[WORK REQUIRED]:
Below are entries; output exactly the lines from the one with "Hf -6.514 4.85 6.439" to the one with "Hf -4.574 4.792 8.94", both included, and nothing else.

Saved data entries
-----

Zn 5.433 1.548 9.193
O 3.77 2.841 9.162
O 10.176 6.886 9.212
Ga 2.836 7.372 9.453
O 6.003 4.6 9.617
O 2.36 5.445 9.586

-----

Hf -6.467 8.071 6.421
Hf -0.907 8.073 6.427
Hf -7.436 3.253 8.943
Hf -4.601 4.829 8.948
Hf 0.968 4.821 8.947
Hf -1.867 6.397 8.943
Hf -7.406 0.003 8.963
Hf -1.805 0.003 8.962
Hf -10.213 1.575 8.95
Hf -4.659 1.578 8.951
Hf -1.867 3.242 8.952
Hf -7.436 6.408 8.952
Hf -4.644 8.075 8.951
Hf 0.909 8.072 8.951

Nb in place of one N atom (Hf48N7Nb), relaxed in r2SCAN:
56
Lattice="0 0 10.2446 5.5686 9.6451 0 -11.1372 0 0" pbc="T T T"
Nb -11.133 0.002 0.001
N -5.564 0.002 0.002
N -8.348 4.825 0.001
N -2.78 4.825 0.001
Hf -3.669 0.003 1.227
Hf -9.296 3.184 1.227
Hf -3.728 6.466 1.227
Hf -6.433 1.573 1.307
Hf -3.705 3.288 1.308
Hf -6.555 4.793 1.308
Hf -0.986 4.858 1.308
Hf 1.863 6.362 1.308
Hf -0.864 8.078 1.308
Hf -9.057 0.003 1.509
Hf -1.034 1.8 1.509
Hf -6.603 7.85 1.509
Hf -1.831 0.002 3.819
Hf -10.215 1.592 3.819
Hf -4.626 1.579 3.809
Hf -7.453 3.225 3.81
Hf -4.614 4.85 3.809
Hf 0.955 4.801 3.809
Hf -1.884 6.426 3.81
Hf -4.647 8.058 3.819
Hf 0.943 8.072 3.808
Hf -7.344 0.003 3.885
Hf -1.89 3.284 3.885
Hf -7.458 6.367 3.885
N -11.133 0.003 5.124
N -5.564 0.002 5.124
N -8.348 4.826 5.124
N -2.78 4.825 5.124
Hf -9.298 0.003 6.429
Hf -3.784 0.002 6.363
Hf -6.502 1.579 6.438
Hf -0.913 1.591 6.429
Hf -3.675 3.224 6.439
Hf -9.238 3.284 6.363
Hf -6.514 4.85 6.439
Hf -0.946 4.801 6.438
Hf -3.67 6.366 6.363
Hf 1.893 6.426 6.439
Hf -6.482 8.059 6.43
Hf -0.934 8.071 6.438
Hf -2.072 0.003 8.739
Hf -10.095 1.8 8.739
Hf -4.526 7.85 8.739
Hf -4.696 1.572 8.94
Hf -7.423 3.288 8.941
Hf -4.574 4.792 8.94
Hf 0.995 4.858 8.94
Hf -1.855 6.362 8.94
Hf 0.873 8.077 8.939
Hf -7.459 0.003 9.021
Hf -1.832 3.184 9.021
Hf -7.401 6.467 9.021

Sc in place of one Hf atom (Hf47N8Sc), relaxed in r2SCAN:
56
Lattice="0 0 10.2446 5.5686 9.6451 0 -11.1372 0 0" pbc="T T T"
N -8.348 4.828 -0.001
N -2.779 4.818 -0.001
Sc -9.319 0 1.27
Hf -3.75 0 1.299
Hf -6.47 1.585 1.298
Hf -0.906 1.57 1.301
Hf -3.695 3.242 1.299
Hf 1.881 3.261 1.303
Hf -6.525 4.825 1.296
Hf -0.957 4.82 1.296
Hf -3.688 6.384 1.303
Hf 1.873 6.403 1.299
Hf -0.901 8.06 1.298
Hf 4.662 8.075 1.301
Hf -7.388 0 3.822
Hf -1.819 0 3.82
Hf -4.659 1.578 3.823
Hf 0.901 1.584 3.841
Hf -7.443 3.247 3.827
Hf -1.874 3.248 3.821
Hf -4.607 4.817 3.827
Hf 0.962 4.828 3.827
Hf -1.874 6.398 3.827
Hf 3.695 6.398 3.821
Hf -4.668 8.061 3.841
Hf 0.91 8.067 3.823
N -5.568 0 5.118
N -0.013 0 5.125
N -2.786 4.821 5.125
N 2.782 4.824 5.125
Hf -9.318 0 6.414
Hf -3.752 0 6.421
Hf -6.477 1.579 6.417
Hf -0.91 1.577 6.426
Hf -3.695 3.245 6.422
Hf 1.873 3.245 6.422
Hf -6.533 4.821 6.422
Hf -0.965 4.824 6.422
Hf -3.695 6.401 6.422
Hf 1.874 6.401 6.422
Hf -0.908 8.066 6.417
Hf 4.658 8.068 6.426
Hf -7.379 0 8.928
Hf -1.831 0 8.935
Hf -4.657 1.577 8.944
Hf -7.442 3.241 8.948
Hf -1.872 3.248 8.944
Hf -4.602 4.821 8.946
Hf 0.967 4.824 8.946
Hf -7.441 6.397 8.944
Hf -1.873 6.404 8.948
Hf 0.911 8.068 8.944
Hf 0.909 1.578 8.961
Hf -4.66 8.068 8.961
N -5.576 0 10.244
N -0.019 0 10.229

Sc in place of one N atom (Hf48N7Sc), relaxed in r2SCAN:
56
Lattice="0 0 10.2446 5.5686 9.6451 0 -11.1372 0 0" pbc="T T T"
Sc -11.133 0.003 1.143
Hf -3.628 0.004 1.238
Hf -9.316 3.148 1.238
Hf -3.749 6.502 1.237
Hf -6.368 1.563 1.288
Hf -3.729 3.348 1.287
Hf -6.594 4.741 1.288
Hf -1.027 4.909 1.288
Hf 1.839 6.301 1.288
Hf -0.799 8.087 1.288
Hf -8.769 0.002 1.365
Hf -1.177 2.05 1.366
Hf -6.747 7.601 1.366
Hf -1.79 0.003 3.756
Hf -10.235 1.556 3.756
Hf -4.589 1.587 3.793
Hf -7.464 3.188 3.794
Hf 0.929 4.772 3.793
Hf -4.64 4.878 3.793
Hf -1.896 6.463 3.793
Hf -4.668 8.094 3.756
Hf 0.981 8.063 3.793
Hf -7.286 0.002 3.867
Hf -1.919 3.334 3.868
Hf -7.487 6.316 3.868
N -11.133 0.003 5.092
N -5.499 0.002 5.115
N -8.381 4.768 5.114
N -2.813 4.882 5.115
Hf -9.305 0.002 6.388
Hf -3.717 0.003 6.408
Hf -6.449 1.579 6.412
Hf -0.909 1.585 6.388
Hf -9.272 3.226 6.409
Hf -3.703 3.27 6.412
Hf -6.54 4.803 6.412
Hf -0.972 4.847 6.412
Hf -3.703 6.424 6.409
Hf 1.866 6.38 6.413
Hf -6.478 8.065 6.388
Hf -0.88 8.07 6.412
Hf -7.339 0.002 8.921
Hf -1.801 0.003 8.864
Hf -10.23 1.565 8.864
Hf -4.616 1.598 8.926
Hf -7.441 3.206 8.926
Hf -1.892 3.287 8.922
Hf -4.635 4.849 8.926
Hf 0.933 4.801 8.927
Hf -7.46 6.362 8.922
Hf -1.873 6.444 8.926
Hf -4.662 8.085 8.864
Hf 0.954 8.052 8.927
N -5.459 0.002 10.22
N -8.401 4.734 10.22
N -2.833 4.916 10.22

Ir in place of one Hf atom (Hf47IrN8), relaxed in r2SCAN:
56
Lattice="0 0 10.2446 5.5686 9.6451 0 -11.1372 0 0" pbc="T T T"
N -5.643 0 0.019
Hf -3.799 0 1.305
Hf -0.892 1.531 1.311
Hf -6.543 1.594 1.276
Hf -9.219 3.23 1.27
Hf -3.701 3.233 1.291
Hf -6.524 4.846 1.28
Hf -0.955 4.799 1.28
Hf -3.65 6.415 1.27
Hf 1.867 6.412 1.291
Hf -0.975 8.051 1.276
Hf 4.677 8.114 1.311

-----

[RESULT OF THE TASK]:
Hf -6.514 4.85 6.439
Hf -0.946 4.801 6.438
Hf -3.67 6.366 6.363
Hf 1.893 6.426 6.439
Hf -6.482 8.059 6.43
Hf -0.934 8.071 6.438
Hf -2.072 0.003 8.739
Hf -10.095 1.8 8.739
Hf -4.526 7.85 8.739
Hf -4.696 1.572 8.94
Hf -7.423 3.288 8.941
Hf -4.574 4.792 8.94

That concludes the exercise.